*Directions*.
Copy every record below exactly as it stands.

*Data listing*.
════

| formula | symmetry | functional | result |
|---|---|---|---|
| NpPtNaO6 | P-31c, trigonal | DFT (r2SCAN) | minimum Pt–O interatomic distance 2.01 Å; minimum Np–O interatomic distance 2.03 Å; minimum Na–O interatomic distance 2.38 Å |
| CuK2Rb3As2 | R-3m, rhombohedral | r2SCAN+rVV10 | minimum Cu–As interatomic distance 2.31 Å; minimum K–As interatomic distance 3.39 Å; minimum Rb–Cu interatomic distance 3.42 Å; minimum Rb–K interatomic distance 3.58 Å |
| UCsTe2Cl | P21/m, monoclinic | r2SCAN+rVV10 | minimum U–Cl interatomic distance 2.62 Å; minimum U–Te interatomic distance 3.01 Å; minimum Cs–Cl interatomic distance 3.36 Å |
| PdTi2N | Cmcm, orthorhombic | DFT (r2SCAN) | minimum Ti–N interatomic distance 2.05 Å; shortest Pd–Pd bond length 2.66 Å |
| Pt4Ce3 | R-3, rhombohedral | DFT (r2SCAN) | shortest Pt–Pt bond length 2.87 Å; minimum Ce–Pt interatomic distance 2.89 Å |
| UBr4F | I4/m, tetragonal | r2SCAN+rVV10 | minimum U–F interatomic distance 2.23 Å; minimum U–Br interatomic distance 2.63 Å |
| RhIr | I41/amd | DFT (r2SCAN) | minimum Rh–Ir interatomic distance 2.70 Å |
| Zn9Cu2La | I41/amd, tetragonal | DFT (r2SCAN) | minimum Cu–Zn interatomic distance 2.50 Å; minimum La–Zn interatomic distance 3.26 Å |
| Yb3Li4Si2N6 | C2/m, monoclinic | DFT (r2SCAN) | minimum Si–N interatomic distance 1.71 Å; minimum Li–N interatomic distance 1.95 Å; minimum Yb–N interatomic distance 2.41 Å |
| Co4Sr3RaO12 | P1, triclinic | r2SCAN+U | minimum Co–O interatomic distance 1.82 Å; minimum Sr–O interatomic distance 2.51 Å; minimum Ra–O interatomic distance 2.78 Å |
| ZnIr4Y2Si3 | P-4m2, tetragonal | DFT (r2SCAN) | minimum Ir–Si interatomic distance 2.34 Å; minimum Ir–Zn interatomic distance 2.46 Å; minimum Y–Ir interatomic distance 3.11 Å |
| Ru2As3 | C2/m, monoclinic | DFT (r2SCAN) | minimum Ru–As interatomic distance 2.41 Å |
| Sr2Pd3Ga5 | Ibam | DFT (r2SCAN) | minimum Pd–Ga interatomic distance 2.54 Å; minimum Sr–Ga interatomic distance 3.24 Å |
| AgMg4 | I4/mmm, tetragonal | DFT (r2SCAN) | minimum Mg–Ag interatomic distance 2.85 Å; shortest Mg–Mg bond length 3.09 Å |
| Mn2CaO4 | P-1, triclinic | r2SCAN+U | minimum Mn–O interatomic distance 1.90 Å; minimum Ca–O interatomic distance 2.35 Å |
| Ga3ZnAs4 | I-42m, tetragonal | DFT (r2SCAN) | minimum Zn–As interatomic distance 2.44 Å; minimum Ga–As interatomic distance 2.45 Å |
| Fe3As2O16 | P1, triclinic | r2SCAN+U | shortest O–O bond length 1.20 Å; minimum As–O interatomic distance 1.67 Å; minimum Fe–O interatomic distance 1.86 Å |
| AlCo4La2Ge3 | P-4m2, tetragonal | DFT (r2SCAN) | minimum Co–Ge interatomic distance 2.43 Å; minimum Co–Al interatomic distance 2.45 Å; minimum La–Co interatomic distance 3.16 Å |
| ScFeRbS3 | Cmcm, orthorhombic | DFT (r2SCAN) | minimum Fe–S interatomic distance 2.28 Å; minimum Sc–S interatomic distance 2.61 Å; minimum Rb–S interatomic distance 3.35 Å |
| Ba2SnGeSe5 | Cmc21 | r2SCAN+rVV10 | minimum Ge–Se interatomic distance 2.37 Å; minimum Sn–Se interatomic distance 2.67 Å; minimum Ba–Se interatomic distance 3.23 Å |
| USrKBr6 | P-31c, trigonal | r2SCAN+U | minimum U–Br interatomic distance 2.93 Å; minimum Sr–Br interatomic distance 3.05 Å; minimum K–Br interatomic distance 3.33 Å |
| CuRh2Ca2Si3 | Amm2, orthorhombic | DFT (r2SCAN) | minimum Cu–Si interatomic distance 2.32 Å; minimum Rh–Si interatomic distance 2.38 Å; shortest Si–Si bond length 2.39 Å; minimum Ca–Si interatomic distance 3.03 Å; minimum Ca–Cu interatomic distance 3.06 Å |
| AlAu4Ag4 | I4/mmm, tetragonal | DFT (r2SCAN) | minimum Au–Al interatomic distance 2.78 Å; shortest Ag–Ag bond length 2.83 Å |
| In2TlRbBr4 | P2/m, monoclinic | r2SCAN+rVV10 | minimum In–Br interatomic distance 3.29 Å; minimum Tl–Br interatomic distance 3.33 Å; minimum Rb–Br interatomic distance 3.35 Å |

════

*Reply*.
| formula | symmetry | functional | result |
|---|---|---|---|
| NpPtNaO6 | P-31c, trigonal | DFT (r2SCAN) | minimum Pt–O interatomic distance 2.01 Å; minimum Np–O interatomic distance 2.03 Å; minimum Na–O interatomic distance 2.38 Å |
| CuK2Rb3As2 | R-3m, rhombohedral | r2SCAN+rVV10 | minimum Cu–As interatomic distance 2.31 Å; minimum K–As interatomic distance 3.39 Å; minimum Rb–Cu interatomic distance 3.42 Å; minimum Rb–K interatomic distance 3.58 Å |
| UCsTe2Cl | P21/m, monoclinic | r2SCAN+rVV10 | minimum U–Cl interatomic distance 2.62 Å; minimum U–Te interatomic distance 3.01 Å; minimum Cs–Cl interatomic distance 3.36 Å |
| PdTi2N | Cmcm, orthorhombic | DFT (r2SCAN) | minimum Ti–N interatomic distance 2.05 Å; shortest Pd–Pd bond length 2.66 Å |
| Pt4Ce3 | R-3, rhombohedral | DFT (r2SCAN) | shortest Pt–Pt bond length 2.87 Å; minimum Ce–Pt interatomic distance 2.89 Å |
| UBr4F | I4/m, tetragonal | r2SCAN+rVV10 | minimum U–F interatomic distance 2.23 Å; minimum U–Br interatomic distance 2.63 Å |
| RhIr | I41/amd | DFT (r2SCAN) | minimum Rh–Ir interatomic distance 2.70 Å |
| Zn9Cu2La | I41/amd, tetragonal | DFT (r2SCAN) | minimum Cu–Zn interatomic distance 2.50 Å; minimum La–Zn interatomic distance 3.26 Å |
| Yb3Li4Si2N6 | C2/m, monoclinic | DFT (r2SCAN) | minimum Si–N interatomic distance 1.71 Å; minimum Li–N interatomic distance 1.95 Å; minimum Yb–N interatomic distance 2.41 Å |
| Co4Sr3RaO12 | P1, triclinic | r2SCAN+U | minimum Co–O interatomic distance 1.82 Å; minimum Sr–O interatomic distance 2.51 Å; minimum Ra–O interatomic distance 2.78 Å |
| ZnIr4Y2Si3 | P-4m2, tetragonal | DFT (r2SCAN) | minimum Ir–Si interatomic distance 2.34 Å; minimum Ir–Zn interatomic distance 2.46 Å; minimum Y–Ir interatomic distance 3.11 Å |
| Ru2As3 | C2/m, monoclinic | DFT (r2SCAN) | minimum Ru–As interatomic distance 2.41 Å |
| Sr2Pd3Ga5 | Ibam | DFT (r2SCAN) | minimum Pd–Ga interatomic distance 2.54 Å; minimum Sr–Ga interatomic distance 3.24 Å |
| AgMg4 | I4/mmm, tetragonal | DFT (r2SCAN) | minimum Mg–Ag interatomic distance 2.85 Å; shortest Mg–Mg bond length 3.09 Å |
| Mn2CaO4 | P-1, triclinic | r2SCAN+U | minimum Mn–O interatomic distance 1.90 Å; minimum Ca–O interatomic distance 2.35 Å |
| Ga3ZnAs4 | I-42m, tetragonal | DFT (r2SCAN) | minimum Zn–As interatomic distance 2.44 Å; minimum Ga–As interatomic distance 2.45 Å |
| Fe3As2O16 | P1, triclinic | r2SCAN+U | shortest O–O bond length 1.20 Å; minimum As–O interatomic distance 1.67 Å; minimum Fe–O interatomic distance 1.86 Å |
| AlCo4La2Ge3 | P-4m2, tetragonal | DFT (r2SCAN) | minimum Co–Ge interatomic distance 2.43 Å; minimum Co–Al interatomic distance 2.45 Å; minimum La–Co interatomic distance 3.16 Å |
| ScFeRbS3 | Cmcm, orthorhombic | DFT (r2SCAN) | minimum Fe–S interatomic distance 2.28 Å; minimum Sc–S interatomic distance 2.61 Å; minimum Rb–S interatomic distance 3.35 Å |
| Ba2SnGeSe5 | Cmc21 | r2SCAN+rVV10 | minimum Ge–Se interatomic distance 2.37 Å; minimum Sn–Se interatomic distance 2.67 Å; minimum Ba–Se interatomic distance 3.23 Å |
| USrKBr6 | P-31c, trigonal | r2SCAN+U | minimum U–Br interatomic distance 2.93 Å; minimum Sr–Br interatomic distance 3.05 Å; minimum K–Br interatomic distance 3.33 Å |
| CuRh2Ca2Si3 | Amm2, orthorhombic | DFT (r2SCAN) | minimum Cu–Si interatomic distance 2.32 Å; minimum Rh–Si interatomic distance 2.38 Å; shortest Si–Si bond length 2.39 Å; minimum Ca–Si interatomic distance 3.03 Å; minimum Ca–Cu interatomic distance 3.06 Å |
| AlAu4Ag4 | I4/mmm, tetragonal | DFT (r2SCAN) | minimum Au–Al interatomic distance 2.78 Å; shortest Ag–Ag bond length 2.83 Å |
| In2TlRbBr4 | P2/m, monoclinic | r2SCAN+rVV10 | minimum In–Br interatomic distance 3.29 Å; minimum Tl–Br interatomic distance 3.33 Å; minimum Rb–Br interatomic distance 3.35 Å |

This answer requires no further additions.